*Task objective:* Please count, in the material below, each line containing "activation", and report only the number.

*Records for this exercise:*
Computed values

With r2SCAN+rVV10, we obtain for the reaction GeH3C4H9(g) → GeH2C4H9* + H* (dissociative adsorption) at two bonded surface atoms (bare Si and bare Si) on otherwise H-terminated Si(110) (1.25 nm² cell) (remark: this method missed its lab check on barriers) an E_a (relative to the adsorbed state) of 0.49 eV, an energy of the transition state above the separated reactants of -0.20 eV and an overall activation energy, largest rise from any state to a later one of 0.49 eV.
With rev-vdW-DF2//r2SCAN+rVV10, we obtain for the reaction PH3(g) → PH2* + H* (dissociative adsorption) at the two atoms of one dimer (bare Ge and bare Ge) on 2×1 reconstruction of the clean Si(001) surface (2.36 nm² cell) (remark: r2SCAN+rVV10 missed its lab check on barriers; the adsorbed state is at another site) an E_a (relative to the adsorbed state) of 1.10 eV.
With RPBE//r2SCAN+rVV10, we obtain for the etch step (*O)3Si(SH) + HF(g) → (*O)2SiF(SH) + *OH (HF breaking the Si-O back bond) on α-cristobalite SiO₂(101) surface with 4.9 single silanols/nm² (1.63 nm² cell) (remark: r2SCAN+rVV10 missed its lab check on barriers) a forward barrier from the adsorbed state of 1.45 eV, a ΔE_TS vs. isolated reactants of 1.13 eV, an energy barrier for the reverse reaction of -0.08 eV and an overall activation energy (maximum energy increase from any state to any subsequent state) of 1.54 eV.
Calculations on the reaction N-H* + AlMe3 → N-AlMe2* + CH4 (first ligand exchange) on beta-Si₃N₄ (0001) surface, 6.0 NH₂/nm² + 6.0 NH/nm² (1.50 nm² cell) with RPBE//r2SCAN+rVV10 (remark: r2SCAN+rVV10 missed its lab check on barriers) yield an E_a (relative to the adsorbed state) of 1.13 eV, an energy of the transition state above the separated reactants of 0.64 eV and an E_a,rev (from adsorbed products) of 1.35 eV.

*Solution to the problem:* 2